▶ Exercise aim
Stop after the line containing "O 1.623 -0.88 -8.486": print each line exactly from the first line of the listing up to that point.

▶ Source data
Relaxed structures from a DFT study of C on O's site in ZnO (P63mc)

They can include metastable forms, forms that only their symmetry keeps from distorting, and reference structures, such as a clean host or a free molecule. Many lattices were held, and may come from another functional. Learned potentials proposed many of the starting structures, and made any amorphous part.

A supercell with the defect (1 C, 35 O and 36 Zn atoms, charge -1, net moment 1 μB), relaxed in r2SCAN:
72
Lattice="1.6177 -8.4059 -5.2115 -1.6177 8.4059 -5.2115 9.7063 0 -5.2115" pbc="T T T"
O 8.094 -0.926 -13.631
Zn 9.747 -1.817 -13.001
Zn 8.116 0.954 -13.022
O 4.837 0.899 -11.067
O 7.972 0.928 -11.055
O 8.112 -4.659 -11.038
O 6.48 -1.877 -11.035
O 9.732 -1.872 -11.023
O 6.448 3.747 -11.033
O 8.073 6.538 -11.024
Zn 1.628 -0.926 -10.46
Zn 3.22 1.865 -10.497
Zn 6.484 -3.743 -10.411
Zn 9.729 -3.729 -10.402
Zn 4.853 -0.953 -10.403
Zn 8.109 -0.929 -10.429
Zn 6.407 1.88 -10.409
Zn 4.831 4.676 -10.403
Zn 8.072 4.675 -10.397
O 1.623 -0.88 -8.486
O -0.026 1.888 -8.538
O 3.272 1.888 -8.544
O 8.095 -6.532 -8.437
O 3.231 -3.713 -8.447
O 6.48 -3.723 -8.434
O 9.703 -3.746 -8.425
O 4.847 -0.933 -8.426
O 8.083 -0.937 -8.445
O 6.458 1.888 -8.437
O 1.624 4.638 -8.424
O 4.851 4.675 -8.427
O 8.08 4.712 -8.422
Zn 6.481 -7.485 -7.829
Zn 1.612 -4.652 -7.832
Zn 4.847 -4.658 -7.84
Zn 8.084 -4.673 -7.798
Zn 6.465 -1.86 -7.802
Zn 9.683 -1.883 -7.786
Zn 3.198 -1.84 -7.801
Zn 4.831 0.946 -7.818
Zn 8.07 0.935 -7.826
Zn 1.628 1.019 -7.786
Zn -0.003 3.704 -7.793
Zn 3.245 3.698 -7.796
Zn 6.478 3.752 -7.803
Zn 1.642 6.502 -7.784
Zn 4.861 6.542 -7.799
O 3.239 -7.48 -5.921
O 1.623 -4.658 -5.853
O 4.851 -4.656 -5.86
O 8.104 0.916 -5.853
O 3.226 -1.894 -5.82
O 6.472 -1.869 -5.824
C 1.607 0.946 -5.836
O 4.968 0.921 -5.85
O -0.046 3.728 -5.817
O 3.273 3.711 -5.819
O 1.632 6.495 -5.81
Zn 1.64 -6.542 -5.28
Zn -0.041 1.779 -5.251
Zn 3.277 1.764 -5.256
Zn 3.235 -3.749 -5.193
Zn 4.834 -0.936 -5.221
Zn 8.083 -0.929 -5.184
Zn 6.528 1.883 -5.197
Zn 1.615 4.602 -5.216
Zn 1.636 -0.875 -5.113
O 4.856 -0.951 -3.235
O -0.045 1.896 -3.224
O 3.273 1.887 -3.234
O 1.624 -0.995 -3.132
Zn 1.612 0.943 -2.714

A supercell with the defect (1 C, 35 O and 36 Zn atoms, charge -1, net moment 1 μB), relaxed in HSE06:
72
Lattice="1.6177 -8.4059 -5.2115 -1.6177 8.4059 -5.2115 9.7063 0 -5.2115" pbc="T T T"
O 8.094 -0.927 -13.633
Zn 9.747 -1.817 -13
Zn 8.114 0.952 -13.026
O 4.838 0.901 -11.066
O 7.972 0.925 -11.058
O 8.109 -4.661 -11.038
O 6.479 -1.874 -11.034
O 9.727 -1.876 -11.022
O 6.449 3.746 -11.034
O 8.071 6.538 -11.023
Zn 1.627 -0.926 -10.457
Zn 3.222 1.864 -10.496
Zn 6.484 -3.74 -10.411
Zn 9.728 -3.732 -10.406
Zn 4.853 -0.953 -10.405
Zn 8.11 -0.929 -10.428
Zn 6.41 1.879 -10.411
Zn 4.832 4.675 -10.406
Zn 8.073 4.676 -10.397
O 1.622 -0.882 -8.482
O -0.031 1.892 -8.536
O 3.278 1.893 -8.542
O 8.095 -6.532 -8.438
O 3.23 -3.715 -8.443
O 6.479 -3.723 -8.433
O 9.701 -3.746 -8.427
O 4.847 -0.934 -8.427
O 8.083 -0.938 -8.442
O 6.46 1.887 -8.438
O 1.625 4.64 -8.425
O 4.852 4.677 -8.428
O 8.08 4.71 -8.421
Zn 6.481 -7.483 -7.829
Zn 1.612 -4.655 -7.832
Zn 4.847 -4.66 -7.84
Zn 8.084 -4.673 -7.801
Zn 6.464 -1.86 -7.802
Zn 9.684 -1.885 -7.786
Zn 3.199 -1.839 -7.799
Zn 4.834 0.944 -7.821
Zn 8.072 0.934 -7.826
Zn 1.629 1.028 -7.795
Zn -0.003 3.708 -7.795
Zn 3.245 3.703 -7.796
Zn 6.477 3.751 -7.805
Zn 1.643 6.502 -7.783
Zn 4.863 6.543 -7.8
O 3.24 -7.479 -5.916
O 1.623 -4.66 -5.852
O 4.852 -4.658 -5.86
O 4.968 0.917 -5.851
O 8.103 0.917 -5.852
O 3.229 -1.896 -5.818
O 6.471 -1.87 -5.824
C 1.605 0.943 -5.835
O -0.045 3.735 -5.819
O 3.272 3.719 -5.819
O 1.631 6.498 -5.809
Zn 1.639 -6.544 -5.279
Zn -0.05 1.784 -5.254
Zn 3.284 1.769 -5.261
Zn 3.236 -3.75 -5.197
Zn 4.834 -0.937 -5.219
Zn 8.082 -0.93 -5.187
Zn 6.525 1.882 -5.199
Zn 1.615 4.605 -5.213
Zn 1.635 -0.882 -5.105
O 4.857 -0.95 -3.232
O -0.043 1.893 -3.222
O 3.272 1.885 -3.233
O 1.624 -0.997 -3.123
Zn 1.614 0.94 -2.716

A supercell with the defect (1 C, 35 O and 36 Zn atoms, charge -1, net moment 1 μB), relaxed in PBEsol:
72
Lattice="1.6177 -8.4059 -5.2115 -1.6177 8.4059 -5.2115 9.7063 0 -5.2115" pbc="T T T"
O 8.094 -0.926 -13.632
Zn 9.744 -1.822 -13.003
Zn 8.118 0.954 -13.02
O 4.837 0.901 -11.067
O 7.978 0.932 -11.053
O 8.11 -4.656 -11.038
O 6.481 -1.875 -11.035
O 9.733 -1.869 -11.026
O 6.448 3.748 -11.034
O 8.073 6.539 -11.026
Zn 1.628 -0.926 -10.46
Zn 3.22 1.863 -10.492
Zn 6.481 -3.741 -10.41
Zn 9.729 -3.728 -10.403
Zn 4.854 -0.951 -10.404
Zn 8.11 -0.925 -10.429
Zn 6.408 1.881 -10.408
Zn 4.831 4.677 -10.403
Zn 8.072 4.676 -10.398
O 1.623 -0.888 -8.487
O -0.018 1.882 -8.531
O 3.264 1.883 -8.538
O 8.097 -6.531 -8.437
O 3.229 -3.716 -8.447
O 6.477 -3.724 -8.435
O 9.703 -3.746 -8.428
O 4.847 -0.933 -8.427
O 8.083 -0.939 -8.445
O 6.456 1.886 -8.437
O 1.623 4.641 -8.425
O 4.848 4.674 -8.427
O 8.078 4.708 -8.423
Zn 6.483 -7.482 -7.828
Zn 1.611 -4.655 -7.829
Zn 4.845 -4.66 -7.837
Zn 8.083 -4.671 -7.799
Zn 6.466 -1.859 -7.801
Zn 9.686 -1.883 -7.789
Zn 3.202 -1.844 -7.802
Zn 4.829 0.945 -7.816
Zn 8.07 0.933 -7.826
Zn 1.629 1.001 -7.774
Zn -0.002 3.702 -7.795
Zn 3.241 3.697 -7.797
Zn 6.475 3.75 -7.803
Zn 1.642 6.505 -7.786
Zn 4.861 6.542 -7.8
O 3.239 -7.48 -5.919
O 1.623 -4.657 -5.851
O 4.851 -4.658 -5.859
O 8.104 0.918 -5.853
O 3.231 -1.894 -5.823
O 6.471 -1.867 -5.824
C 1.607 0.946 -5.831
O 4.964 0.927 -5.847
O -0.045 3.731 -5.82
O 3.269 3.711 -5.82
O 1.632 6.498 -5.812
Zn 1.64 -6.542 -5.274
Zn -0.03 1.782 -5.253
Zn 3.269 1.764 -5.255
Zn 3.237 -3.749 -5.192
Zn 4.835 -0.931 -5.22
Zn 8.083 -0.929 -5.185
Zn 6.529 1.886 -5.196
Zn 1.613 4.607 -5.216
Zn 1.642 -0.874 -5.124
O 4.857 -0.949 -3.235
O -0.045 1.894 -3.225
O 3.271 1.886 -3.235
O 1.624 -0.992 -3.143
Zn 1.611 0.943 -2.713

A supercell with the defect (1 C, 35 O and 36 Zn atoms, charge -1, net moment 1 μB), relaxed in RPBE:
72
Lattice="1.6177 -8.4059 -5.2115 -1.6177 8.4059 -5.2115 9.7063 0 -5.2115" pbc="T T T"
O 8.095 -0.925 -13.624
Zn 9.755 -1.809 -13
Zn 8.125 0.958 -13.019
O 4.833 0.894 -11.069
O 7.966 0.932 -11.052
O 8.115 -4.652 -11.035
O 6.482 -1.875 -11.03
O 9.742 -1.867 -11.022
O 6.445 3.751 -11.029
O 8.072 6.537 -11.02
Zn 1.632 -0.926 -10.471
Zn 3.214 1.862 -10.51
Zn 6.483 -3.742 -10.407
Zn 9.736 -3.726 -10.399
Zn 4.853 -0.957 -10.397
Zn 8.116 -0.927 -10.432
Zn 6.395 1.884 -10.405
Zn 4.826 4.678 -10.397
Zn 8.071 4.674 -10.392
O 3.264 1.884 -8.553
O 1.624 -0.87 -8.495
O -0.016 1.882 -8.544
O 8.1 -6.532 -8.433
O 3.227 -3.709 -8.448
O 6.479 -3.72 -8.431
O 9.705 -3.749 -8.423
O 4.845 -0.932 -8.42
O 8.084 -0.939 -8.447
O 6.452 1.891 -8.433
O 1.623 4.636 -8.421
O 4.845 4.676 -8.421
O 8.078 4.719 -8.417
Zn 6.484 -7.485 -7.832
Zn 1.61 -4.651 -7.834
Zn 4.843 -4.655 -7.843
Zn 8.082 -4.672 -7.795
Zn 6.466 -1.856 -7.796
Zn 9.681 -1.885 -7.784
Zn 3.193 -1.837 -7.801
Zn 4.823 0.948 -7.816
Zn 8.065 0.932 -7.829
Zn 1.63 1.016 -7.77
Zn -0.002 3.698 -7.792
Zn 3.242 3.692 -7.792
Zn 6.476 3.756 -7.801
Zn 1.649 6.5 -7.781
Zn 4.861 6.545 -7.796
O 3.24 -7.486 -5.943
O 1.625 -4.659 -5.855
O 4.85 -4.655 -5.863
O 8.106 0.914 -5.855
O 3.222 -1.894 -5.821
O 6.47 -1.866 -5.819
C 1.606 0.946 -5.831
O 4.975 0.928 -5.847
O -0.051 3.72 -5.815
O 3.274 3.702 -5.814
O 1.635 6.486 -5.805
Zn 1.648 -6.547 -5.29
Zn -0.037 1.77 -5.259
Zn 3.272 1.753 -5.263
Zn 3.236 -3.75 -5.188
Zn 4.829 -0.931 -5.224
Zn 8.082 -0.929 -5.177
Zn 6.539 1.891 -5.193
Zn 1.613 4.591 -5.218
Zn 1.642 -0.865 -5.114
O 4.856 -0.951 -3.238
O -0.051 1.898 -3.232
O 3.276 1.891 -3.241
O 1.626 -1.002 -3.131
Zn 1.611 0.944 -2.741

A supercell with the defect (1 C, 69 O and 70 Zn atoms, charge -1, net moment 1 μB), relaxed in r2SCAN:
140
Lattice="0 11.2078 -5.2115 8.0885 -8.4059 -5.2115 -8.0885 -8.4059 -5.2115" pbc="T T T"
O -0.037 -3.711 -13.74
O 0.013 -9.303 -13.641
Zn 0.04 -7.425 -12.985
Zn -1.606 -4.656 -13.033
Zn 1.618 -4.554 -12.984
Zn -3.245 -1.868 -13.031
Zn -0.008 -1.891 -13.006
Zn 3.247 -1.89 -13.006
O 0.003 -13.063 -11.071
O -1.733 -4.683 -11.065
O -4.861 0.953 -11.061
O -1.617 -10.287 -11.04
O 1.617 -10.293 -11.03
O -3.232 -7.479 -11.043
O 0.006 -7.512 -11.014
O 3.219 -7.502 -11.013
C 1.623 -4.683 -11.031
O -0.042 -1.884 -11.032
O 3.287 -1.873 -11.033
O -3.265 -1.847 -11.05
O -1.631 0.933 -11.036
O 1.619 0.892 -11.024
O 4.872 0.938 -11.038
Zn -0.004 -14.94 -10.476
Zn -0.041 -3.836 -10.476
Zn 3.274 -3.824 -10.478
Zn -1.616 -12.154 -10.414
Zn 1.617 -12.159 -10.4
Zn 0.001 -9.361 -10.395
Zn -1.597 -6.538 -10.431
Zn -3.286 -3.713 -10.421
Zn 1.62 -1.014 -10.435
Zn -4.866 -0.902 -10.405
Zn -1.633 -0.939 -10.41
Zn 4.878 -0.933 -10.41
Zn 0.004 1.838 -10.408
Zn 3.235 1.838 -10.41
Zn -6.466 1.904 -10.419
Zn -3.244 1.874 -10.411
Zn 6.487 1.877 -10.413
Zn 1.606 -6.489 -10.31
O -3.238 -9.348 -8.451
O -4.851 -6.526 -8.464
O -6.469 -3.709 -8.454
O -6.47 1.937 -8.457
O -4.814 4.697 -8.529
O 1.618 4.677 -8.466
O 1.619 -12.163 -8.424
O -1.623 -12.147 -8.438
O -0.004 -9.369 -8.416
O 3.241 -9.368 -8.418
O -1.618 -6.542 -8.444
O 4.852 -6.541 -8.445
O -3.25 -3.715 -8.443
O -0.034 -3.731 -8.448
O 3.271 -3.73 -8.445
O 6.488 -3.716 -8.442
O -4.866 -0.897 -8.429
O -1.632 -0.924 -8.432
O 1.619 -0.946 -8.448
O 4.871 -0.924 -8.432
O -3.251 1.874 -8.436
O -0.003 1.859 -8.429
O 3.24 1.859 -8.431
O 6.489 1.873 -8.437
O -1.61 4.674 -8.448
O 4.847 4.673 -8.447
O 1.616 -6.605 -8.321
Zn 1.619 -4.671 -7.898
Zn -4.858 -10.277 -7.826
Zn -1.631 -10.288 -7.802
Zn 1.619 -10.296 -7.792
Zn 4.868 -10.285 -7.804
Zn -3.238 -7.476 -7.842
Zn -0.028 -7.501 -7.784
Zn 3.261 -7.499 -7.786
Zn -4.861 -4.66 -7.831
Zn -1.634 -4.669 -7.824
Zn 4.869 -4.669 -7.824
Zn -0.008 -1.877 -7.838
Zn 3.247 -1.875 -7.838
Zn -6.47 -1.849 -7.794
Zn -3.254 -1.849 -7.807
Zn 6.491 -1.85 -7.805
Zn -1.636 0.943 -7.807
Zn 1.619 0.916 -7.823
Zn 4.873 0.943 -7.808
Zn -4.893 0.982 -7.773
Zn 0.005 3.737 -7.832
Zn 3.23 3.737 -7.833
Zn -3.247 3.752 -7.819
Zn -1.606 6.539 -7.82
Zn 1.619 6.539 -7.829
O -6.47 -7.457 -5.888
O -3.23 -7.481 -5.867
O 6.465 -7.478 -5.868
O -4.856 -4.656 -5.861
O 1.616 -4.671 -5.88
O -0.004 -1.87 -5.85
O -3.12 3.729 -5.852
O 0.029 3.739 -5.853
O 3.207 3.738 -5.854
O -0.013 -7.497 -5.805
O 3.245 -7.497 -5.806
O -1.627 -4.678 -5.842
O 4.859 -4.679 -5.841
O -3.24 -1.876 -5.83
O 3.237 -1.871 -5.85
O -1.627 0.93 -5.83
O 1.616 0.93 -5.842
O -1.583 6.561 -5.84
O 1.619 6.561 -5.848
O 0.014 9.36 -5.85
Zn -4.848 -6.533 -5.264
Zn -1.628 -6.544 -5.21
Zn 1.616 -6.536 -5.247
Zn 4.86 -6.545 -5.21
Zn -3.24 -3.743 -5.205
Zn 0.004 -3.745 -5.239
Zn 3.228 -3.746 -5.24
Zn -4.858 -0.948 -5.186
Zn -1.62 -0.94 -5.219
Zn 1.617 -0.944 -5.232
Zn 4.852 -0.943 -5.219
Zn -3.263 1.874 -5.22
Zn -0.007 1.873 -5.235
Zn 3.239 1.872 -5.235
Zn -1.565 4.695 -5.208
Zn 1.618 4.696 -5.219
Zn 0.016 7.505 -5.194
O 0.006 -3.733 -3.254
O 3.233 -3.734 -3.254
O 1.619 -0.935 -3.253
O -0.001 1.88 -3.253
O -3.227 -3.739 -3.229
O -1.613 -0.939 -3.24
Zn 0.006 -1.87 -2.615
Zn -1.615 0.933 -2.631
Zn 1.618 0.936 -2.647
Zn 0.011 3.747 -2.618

▶ Answer box
Relaxed structures from a DFT study of C on O's site in ZnO (P63mc)

They can include metastable forms, forms that only their symmetry keeps from distorting, and reference structures, such as a clean host or a free molecule. Many lattices were held, and may come from another functional. Learned potentials proposed many of the starting structures, and made any amorphous part.

A supercell with the defect (1 C, 35 O and 36 Zn atoms, charge -1, net moment 1 μB), relaxed in r2SCAN:
72
Lattice="1.6177 -8.4059 -5.2115 -1.6177 8.4059 -5.2115 9.7063 0 -5.2115" pbc="T T T"
O 8.094 -0.926 -13.631
Zn 9.747 -1.817 -13.001
Zn 8.116 0.954 -13.022
O 4.837 0.899 -11.067
O 7.972 0.928 -11.055
O 8.112 -4.659 -11.038
O 6.48 -1.877 -11.035
O 9.732 -1.872 -11.023
O 6.448 3.747 -11.033
O 8.073 6.538 -11.024
Zn 1.628 -0.926 -10.46
Zn 3.22 1.865 -10.497
Zn 6.484 -3.743 -10.411
Zn 9.729 -3.729 -10.402
Zn 4.853 -0.953 -10.403
Zn 8.109 -0.929 -10.429
Zn 6.407 1.88 -10.409
Zn 4.831 4.676 -10.403
Zn 8.072 4.675 -10.397
O 1.623 -0.88 -8.486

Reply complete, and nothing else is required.